== Work to complete ==
Return each line exactly as written. Begin with the first line of the entries and end with the line that has "7. MgBe2SiPd8I3 (space".

== Material for this task ==
Surrogate-model predictions for known or invented materials (not calculations).

1. Sr2Si2Ge2B3Au (space group P-4m2, no. 115): ML-DFT (r2SCAN) bandgap calculated with spin–orbit coupling (SOC) 0.1 eV
2. beta1-K2ThF6: ML-DFT (r2SCAN) vibrational Helmholtz energy A_vib at 50 K 40 meV per atom
3. UVO5 (space group Pbcm), at 300 K: ML-r²SCAN+U 100 × τ_4ph⁻¹/τ_total⁻¹ for heat-carrying modes 7
4. Ga2GeO4F2 (space group Pnma, no. 62): ML-DFT (r2SCAN) estimated Eg^dir 3.9 eV
5. Bi4(As2Se6)3 (space group P-1), Sb on Se's site: ML-r²SCAN+rVV10 with HSE06 band edges (remark: further charges may be stable) (+/0) CTL below the CBM 1.0 eV
6. Ni4N glass: ML-DFT (r2SCAN) (remark: a learned potential made the glass) average atomic coordination 11
7. MgBe2SiPd8I3 (space group P-3m1, no. 164): ML-rev-vdW-DF2 net spin moment 0.00 μB per atom
8. CaYO2I (space group Cmcm, no. 63): ML-DFT (r2SCAN) vibrational Helmholtz energy A_vib at 600 K -113 meV per atom
9. hafnium germanate (space group I41/amd, no. 141), (100) surface plane: ML-DFT (r2SCAN) mean of the two principal surface stresses (tension positive) 2.8 N/m
10. NaPtPaS3 (space group Cmcm): ML-r²SCAN shifted to the HSE06 gap static refractive index n(0) 2.9
11. ZnSe (space group F-43m), interstitial Co: ML-r²SCAN, against HSE06's band edges deepest defect transition level, from the nearer of the VBM and CBM 0.7 eV
12. C8H24N4P4 (space group I41/a, no. 88): ML-DFT (r2SCAN) mh* (∥ c) 5 m_0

== Completed exercise ==
Surrogate-model predictions for known or invented materials (not calculations).

1. Sr2Si2Ge2B3Au (space group P-4m2, no. 115): ML-DFT (r2SCAN) bandgap calculated with spin–orbit coupling (SOC) 0.1 eV
2. beta1-K2ThF6: ML-DFT (r2SCAN) vibrational Helmholtz energy A_vib at 50 K 40 meV per atom
3. UVO5 (space group Pbcm), at 300 K: ML-r²SCAN+U 100 × τ_4ph⁻¹/τ_total⁻¹ for heat-carrying modes 7
4. Ga2GeO4F2 (space group Pnma, no. 62): ML-DFT (r2SCAN) estimated Eg^dir 3.9 eV
5. Bi4(As2Se6)3 (space group P-1), Sb on Se's site: ML-r²SCAN+rVV10 with HSE06 band edges (remark: further charges may be stable) (+/0) CTL below the CBM 1.0 eV
6. Ni4N glass: ML-DFT (r2SCAN) (remark: a learned potential made the glass) average atomic coordination 11
7. MgBe2SiPd8I3 (space group P-3m1, no. 164): ML-rev-vdW-DF2 net spin moment 0.00 μB per atom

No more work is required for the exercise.